▸ **Prompt**
The answer must consist of every line from the data that holds "impurity".

▸ **Records provided**
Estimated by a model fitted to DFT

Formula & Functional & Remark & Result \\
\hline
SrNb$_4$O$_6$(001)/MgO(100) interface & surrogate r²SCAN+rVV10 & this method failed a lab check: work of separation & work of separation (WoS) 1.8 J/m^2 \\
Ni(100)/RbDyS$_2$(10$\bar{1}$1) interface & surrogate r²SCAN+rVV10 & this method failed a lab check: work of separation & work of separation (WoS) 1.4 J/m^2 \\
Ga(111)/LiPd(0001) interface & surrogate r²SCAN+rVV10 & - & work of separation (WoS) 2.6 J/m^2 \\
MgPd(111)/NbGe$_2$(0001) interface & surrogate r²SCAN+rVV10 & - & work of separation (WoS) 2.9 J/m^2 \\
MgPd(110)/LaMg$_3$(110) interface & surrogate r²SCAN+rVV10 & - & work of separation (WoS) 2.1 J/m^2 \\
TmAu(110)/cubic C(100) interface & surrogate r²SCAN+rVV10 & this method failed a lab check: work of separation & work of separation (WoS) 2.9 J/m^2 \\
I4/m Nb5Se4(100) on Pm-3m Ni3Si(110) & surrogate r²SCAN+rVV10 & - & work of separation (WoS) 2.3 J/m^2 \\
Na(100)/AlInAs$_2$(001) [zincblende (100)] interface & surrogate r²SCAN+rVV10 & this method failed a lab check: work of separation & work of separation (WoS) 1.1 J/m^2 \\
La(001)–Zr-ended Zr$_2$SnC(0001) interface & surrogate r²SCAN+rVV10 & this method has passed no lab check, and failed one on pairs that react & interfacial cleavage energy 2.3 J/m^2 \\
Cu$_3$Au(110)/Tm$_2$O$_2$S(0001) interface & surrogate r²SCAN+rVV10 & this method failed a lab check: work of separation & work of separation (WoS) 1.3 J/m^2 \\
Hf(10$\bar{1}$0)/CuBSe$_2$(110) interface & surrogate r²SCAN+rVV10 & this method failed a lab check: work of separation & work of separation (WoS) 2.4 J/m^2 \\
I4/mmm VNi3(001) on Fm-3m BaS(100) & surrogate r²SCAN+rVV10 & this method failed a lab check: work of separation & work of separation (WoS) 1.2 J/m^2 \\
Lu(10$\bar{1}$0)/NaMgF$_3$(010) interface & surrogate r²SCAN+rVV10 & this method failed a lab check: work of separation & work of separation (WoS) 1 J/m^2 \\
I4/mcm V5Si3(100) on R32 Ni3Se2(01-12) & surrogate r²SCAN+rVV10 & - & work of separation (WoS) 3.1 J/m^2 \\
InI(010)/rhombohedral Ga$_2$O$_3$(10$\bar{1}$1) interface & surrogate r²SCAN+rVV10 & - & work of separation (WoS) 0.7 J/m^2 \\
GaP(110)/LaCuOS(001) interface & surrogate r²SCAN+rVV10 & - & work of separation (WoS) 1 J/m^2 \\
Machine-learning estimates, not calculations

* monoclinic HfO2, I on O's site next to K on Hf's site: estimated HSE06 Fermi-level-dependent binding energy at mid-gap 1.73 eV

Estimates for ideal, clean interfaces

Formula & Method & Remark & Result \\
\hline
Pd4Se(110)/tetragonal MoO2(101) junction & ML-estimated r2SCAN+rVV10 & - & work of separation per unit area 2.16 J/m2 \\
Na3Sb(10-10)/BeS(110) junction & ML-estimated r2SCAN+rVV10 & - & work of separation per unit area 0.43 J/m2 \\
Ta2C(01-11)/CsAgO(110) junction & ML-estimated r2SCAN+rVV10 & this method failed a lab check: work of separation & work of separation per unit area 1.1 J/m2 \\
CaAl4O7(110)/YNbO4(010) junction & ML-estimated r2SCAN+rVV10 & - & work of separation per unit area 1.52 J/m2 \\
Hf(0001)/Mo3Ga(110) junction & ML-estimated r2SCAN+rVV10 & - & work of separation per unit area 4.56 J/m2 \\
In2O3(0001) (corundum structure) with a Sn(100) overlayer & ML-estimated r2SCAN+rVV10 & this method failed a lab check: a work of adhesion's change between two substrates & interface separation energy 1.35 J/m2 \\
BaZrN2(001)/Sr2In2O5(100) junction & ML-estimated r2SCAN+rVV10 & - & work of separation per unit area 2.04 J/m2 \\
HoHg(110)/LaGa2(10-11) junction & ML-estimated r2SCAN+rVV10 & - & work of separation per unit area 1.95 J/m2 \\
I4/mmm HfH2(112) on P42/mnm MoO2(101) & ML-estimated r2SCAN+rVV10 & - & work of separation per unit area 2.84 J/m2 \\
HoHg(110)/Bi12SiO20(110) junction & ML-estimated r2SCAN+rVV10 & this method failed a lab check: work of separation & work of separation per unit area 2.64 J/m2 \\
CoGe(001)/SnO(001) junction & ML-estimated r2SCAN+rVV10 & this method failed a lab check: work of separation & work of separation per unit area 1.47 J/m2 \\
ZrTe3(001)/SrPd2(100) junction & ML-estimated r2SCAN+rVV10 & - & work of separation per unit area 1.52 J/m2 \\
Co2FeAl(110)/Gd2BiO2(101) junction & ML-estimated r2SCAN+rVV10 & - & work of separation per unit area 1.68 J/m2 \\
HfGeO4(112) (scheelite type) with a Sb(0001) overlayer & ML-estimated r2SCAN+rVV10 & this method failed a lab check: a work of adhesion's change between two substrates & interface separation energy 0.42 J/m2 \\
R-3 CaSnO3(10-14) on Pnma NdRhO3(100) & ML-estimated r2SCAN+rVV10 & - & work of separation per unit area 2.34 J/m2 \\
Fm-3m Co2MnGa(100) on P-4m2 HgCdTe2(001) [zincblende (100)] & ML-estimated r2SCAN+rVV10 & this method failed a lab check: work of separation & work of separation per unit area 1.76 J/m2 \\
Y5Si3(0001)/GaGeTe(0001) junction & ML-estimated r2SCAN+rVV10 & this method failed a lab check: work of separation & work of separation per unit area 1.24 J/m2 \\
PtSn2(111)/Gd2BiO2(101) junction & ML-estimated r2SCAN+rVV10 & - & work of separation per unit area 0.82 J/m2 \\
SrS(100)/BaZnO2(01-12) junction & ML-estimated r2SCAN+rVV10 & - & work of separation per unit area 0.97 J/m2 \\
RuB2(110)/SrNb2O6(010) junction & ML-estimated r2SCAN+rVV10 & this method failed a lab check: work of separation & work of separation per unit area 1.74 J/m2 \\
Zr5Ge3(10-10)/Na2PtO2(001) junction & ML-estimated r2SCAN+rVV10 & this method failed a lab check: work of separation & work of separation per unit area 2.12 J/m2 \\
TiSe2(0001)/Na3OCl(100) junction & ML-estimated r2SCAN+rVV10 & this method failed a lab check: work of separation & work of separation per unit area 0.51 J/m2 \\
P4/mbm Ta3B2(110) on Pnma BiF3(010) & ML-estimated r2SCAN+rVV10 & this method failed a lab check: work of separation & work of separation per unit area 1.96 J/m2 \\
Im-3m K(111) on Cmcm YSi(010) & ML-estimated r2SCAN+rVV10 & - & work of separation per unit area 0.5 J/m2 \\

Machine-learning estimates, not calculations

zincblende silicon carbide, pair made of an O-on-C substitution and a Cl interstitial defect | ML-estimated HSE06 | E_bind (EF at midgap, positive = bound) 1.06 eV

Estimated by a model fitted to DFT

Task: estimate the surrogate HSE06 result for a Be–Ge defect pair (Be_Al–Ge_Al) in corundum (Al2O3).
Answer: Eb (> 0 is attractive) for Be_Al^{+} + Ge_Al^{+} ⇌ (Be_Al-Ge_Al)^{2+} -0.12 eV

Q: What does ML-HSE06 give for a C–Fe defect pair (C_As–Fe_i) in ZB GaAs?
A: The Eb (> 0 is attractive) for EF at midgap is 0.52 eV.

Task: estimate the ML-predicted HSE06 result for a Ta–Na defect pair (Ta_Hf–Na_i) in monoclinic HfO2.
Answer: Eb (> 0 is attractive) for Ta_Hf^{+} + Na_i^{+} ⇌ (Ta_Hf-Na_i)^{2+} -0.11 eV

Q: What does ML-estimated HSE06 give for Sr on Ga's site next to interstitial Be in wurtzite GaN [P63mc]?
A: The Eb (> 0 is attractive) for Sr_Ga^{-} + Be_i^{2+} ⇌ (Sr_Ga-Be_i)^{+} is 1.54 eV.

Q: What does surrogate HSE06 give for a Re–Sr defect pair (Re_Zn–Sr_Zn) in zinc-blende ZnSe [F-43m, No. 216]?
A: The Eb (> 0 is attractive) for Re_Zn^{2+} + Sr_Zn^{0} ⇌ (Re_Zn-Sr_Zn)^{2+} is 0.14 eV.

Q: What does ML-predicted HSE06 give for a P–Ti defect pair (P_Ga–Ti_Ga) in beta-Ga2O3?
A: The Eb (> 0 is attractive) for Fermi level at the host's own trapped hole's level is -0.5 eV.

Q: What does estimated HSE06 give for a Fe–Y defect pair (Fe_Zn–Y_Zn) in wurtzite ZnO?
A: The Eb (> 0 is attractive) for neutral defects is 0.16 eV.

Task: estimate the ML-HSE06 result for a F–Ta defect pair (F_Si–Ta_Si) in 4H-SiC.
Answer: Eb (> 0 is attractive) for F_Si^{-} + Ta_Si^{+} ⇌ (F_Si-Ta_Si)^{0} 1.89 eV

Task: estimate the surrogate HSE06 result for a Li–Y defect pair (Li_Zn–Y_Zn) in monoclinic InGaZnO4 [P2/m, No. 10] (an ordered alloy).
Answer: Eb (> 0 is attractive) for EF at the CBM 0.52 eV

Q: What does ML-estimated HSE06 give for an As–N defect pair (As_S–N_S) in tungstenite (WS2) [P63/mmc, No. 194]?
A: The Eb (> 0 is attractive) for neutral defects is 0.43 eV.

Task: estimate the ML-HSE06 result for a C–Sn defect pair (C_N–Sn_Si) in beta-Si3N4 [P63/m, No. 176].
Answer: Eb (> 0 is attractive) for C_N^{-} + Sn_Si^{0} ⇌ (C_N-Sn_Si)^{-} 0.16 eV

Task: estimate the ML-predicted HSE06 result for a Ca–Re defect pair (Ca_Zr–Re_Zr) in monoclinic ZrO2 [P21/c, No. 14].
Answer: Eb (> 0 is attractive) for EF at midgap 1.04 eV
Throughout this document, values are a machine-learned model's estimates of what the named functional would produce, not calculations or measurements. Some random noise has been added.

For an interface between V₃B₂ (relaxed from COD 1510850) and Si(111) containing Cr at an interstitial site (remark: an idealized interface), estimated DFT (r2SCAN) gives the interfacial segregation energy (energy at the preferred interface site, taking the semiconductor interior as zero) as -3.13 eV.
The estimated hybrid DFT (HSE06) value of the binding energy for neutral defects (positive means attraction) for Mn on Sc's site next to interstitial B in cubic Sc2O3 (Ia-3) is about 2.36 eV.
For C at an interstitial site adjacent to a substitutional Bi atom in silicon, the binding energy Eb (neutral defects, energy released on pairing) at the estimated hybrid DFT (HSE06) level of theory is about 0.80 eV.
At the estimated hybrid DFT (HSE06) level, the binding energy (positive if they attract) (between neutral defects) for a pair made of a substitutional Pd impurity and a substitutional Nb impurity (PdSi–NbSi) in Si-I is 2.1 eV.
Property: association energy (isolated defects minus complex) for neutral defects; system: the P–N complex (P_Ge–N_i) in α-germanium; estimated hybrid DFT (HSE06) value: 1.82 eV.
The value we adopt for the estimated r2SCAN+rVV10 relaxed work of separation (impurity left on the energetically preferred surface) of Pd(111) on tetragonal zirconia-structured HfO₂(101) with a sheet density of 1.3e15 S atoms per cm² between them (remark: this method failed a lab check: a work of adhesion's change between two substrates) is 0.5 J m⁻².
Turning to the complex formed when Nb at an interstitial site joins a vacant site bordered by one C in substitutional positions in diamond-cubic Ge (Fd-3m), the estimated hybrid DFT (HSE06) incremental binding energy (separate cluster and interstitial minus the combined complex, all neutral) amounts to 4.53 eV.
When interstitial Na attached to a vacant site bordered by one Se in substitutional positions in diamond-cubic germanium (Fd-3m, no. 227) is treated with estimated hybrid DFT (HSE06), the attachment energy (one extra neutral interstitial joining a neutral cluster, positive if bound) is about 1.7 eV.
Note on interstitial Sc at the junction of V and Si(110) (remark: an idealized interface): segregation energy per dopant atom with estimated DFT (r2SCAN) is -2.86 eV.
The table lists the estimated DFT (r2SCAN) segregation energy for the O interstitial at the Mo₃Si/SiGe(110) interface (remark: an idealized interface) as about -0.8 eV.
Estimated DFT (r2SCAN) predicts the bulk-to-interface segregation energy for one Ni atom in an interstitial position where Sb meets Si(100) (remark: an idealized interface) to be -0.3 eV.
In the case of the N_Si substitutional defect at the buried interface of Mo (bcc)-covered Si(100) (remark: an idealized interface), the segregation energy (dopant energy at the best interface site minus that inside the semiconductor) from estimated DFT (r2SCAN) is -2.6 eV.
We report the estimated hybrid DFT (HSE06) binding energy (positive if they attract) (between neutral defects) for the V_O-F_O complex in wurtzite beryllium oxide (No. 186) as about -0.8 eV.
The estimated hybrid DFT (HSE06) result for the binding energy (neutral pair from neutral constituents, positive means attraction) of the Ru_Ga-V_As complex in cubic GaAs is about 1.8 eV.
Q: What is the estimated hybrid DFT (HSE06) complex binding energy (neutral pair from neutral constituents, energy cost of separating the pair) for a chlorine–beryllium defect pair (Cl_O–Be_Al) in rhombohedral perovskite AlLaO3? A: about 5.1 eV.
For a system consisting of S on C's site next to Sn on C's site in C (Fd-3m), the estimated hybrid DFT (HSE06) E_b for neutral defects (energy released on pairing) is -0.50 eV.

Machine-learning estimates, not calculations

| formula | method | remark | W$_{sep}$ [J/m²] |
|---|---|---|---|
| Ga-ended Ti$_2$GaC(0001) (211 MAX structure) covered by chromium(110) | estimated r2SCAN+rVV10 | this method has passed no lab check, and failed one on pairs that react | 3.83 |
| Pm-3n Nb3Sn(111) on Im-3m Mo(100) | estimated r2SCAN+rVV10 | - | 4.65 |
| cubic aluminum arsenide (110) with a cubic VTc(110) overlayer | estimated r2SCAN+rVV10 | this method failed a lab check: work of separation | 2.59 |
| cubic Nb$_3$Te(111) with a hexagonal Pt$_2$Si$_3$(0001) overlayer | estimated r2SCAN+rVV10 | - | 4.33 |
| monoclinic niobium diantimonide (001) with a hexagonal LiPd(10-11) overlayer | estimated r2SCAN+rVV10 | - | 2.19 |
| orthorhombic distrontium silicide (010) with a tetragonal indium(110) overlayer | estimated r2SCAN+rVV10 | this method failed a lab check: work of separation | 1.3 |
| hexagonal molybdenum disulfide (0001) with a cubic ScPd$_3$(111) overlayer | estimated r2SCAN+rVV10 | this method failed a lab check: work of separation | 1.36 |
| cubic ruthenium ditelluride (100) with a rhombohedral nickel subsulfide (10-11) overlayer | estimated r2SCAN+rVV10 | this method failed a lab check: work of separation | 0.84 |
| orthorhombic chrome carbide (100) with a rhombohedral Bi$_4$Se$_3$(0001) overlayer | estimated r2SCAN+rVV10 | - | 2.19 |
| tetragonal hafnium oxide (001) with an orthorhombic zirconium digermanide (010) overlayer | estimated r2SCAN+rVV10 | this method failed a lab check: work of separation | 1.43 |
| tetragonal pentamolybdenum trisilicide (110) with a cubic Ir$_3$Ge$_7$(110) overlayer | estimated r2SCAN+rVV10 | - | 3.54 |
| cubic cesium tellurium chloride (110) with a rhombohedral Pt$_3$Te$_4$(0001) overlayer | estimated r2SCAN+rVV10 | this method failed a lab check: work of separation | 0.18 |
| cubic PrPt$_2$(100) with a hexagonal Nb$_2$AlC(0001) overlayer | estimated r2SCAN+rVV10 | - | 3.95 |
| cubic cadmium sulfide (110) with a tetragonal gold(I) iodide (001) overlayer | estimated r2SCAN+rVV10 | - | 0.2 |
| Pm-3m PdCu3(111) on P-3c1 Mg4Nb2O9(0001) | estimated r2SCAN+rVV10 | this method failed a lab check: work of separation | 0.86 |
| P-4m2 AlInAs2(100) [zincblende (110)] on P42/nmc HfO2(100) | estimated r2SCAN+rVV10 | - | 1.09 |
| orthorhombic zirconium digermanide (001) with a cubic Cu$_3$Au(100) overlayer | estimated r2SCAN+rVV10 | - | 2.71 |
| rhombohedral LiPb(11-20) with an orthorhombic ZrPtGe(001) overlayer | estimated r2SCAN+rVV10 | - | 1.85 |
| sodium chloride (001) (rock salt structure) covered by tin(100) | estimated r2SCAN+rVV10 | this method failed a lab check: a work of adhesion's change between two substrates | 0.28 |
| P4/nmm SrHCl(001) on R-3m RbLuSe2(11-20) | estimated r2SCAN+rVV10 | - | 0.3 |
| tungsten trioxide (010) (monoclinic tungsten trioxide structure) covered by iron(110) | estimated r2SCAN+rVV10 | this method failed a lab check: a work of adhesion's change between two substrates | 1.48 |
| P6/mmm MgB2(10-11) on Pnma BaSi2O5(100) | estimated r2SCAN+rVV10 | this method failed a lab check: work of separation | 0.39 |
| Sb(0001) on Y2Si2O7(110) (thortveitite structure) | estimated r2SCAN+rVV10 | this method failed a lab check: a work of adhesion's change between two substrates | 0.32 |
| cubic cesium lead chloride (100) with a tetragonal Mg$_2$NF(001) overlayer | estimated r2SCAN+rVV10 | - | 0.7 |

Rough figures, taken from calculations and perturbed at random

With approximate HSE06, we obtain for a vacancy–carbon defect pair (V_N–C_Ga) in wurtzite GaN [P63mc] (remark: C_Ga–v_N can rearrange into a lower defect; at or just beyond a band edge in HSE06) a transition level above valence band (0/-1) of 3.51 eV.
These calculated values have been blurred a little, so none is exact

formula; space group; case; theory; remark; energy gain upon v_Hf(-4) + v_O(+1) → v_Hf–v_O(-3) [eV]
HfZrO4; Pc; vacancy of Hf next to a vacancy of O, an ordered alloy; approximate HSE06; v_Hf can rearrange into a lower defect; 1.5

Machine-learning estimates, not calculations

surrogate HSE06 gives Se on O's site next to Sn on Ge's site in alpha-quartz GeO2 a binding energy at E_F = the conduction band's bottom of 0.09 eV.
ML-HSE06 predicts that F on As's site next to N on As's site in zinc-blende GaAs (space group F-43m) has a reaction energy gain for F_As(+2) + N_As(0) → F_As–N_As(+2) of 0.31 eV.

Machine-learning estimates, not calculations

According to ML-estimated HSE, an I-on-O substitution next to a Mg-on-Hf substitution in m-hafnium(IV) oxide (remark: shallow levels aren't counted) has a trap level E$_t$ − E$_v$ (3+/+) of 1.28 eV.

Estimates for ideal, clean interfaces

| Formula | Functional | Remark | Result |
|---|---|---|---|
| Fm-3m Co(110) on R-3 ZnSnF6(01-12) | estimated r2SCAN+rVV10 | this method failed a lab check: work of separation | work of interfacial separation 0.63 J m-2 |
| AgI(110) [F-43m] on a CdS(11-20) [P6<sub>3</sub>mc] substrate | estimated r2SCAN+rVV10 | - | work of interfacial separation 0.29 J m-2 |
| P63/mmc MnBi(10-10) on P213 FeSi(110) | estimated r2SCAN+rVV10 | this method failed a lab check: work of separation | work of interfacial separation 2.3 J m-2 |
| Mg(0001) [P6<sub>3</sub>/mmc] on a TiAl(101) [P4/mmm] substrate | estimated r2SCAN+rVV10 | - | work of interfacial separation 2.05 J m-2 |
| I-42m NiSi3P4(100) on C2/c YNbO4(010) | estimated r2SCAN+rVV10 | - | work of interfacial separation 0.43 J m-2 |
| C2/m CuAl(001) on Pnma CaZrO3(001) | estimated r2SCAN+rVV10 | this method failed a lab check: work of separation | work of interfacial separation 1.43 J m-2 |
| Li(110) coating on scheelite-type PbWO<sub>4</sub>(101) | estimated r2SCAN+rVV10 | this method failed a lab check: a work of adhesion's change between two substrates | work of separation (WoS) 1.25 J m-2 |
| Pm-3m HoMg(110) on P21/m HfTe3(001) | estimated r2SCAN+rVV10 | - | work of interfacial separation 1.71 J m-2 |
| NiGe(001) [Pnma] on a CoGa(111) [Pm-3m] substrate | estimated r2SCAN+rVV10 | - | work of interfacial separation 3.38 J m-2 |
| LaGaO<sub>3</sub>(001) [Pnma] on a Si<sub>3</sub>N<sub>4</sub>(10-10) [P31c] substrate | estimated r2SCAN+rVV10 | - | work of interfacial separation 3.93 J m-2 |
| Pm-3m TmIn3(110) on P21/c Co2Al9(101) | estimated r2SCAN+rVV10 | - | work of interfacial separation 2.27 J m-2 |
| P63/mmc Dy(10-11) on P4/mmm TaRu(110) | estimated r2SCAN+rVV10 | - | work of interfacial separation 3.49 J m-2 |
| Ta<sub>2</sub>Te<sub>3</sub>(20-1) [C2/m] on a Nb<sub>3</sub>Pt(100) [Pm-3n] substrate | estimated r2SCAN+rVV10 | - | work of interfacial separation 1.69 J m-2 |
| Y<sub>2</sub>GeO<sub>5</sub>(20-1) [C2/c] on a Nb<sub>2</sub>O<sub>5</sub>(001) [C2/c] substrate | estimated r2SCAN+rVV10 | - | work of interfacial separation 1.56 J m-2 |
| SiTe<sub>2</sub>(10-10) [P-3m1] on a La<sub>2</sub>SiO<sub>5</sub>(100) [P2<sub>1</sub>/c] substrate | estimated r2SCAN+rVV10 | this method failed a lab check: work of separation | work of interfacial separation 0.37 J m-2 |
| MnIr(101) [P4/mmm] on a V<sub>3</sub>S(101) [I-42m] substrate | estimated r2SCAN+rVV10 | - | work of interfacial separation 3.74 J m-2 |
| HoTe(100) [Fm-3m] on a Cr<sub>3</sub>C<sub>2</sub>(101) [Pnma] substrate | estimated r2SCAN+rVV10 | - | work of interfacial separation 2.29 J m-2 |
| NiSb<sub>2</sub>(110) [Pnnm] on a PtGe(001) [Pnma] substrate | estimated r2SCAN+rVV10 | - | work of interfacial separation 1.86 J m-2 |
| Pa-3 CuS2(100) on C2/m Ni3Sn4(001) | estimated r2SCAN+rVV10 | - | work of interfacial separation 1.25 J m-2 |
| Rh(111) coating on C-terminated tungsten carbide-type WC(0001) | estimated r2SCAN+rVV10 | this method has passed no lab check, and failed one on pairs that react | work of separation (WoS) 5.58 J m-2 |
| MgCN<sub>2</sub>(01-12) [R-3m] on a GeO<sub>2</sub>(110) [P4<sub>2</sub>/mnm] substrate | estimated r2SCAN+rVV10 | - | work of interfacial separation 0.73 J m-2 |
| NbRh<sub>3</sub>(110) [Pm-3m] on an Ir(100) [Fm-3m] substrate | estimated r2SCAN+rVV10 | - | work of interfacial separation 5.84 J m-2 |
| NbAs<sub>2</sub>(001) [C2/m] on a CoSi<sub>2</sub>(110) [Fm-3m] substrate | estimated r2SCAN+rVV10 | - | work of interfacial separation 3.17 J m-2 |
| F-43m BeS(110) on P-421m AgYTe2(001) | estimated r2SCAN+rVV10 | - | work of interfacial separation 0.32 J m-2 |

▸ **Completed exercise**
At the estimated hybrid DFT (HSE06) level, the binding energy (positive if they attract) (between neutral defects) for a pair made of a substitutional Pd impurity and a substitutional Nb impurity (PdSi–NbSi) in Si-I is 2.1 eV.
The value we adopt for the estimated r2SCAN+rVV10 relaxed work of separation (impurity left on the energetically preferred surface) of Pd(111) on tetragonal zirconia-structured HfO₂(101) with a sheet density of 1.3e15 S atoms per cm² between them (remark: this method failed a lab check: a work of adhesion's change between two substrates) is 0.5 J m⁻².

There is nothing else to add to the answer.